### What is being asked:
In the records below, count each line where the word "modulus" appears, and reply with that number only.

======== Input records

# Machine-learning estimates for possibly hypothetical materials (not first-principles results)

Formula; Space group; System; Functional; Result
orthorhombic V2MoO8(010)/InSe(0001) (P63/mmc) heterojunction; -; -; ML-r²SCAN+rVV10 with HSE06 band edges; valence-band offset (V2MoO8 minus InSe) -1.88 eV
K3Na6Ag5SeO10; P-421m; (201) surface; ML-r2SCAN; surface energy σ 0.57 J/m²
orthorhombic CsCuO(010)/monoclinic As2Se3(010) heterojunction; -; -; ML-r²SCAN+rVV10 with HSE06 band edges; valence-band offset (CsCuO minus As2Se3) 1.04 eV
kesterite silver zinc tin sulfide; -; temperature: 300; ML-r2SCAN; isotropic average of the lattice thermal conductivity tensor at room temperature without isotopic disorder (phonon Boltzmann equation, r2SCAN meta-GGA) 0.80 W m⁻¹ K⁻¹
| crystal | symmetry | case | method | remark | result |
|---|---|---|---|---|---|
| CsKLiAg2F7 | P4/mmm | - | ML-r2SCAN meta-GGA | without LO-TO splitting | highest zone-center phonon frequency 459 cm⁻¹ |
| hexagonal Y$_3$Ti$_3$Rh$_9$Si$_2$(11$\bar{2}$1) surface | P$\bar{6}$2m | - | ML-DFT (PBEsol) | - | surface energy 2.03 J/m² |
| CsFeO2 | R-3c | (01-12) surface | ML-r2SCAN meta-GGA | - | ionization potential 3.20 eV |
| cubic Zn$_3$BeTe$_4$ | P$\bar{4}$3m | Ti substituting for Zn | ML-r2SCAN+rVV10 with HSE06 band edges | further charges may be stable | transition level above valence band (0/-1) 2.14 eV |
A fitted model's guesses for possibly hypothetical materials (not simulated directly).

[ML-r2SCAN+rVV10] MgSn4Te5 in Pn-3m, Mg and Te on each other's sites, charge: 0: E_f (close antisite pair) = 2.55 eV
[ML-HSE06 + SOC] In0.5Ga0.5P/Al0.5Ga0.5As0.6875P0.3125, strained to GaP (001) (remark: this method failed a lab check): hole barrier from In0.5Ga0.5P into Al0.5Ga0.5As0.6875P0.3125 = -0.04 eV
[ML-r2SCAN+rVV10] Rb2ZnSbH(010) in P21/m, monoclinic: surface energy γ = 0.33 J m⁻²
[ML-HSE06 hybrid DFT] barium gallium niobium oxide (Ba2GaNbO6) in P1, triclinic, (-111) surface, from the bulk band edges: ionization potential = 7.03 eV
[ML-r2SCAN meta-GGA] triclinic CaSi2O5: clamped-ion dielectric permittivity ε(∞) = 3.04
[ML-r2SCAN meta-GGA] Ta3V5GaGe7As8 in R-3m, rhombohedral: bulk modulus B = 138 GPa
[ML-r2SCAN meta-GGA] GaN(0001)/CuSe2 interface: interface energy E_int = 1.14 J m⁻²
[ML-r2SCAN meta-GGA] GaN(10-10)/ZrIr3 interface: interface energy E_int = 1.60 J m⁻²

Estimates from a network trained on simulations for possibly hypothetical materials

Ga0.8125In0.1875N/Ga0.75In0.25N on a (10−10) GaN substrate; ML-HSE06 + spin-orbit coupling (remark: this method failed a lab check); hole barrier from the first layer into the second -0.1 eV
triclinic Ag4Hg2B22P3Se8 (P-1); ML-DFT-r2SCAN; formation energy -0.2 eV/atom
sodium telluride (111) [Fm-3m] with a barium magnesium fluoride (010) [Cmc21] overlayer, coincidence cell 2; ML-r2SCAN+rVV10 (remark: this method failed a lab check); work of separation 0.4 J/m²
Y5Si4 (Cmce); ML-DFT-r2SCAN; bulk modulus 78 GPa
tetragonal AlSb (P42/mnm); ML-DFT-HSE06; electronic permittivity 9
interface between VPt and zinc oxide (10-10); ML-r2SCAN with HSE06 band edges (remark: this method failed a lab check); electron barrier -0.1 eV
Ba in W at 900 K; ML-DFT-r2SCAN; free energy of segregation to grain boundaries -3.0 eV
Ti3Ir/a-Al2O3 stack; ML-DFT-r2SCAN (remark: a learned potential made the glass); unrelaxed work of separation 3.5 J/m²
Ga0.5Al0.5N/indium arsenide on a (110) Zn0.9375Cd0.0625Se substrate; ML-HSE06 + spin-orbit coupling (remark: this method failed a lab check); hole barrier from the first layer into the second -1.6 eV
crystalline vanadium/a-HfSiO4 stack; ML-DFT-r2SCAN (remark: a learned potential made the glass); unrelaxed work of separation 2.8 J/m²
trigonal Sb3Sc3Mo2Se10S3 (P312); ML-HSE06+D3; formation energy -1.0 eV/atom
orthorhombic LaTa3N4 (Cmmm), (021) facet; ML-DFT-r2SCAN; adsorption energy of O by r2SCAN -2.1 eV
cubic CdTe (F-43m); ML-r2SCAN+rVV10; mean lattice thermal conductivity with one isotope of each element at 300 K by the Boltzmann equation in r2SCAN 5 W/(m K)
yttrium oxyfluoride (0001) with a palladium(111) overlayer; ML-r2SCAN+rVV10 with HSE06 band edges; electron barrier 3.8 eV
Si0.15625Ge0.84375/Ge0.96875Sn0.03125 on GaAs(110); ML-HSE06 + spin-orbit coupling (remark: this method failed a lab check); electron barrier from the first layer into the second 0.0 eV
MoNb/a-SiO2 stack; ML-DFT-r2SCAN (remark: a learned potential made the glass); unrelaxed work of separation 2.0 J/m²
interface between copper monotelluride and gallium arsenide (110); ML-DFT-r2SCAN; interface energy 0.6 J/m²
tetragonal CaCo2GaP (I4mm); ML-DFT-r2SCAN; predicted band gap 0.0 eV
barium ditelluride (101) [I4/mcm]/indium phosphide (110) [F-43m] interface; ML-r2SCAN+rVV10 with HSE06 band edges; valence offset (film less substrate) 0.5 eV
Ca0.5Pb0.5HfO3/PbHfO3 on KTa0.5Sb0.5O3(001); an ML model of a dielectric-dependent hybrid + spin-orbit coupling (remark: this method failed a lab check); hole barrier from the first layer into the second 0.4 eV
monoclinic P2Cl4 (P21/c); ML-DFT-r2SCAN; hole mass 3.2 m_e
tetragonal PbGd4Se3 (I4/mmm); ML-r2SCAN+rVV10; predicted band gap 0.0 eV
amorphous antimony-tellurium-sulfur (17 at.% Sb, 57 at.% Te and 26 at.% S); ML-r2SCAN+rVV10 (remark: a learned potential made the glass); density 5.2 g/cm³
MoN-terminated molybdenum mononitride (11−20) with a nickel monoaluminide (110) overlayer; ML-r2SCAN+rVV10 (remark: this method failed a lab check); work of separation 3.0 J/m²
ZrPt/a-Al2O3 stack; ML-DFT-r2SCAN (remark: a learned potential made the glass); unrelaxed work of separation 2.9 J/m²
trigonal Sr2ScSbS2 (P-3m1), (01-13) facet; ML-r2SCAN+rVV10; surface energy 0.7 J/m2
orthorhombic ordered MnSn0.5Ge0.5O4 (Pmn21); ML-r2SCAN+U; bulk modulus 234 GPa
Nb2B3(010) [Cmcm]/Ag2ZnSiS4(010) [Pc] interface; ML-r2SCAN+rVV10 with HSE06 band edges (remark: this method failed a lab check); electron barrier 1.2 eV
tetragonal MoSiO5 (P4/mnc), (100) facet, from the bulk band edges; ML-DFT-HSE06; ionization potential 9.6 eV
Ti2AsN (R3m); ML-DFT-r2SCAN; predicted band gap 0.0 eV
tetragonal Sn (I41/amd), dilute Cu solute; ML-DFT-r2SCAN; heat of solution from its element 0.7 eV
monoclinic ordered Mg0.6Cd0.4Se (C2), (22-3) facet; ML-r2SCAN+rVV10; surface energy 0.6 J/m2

================

### Task solution:
3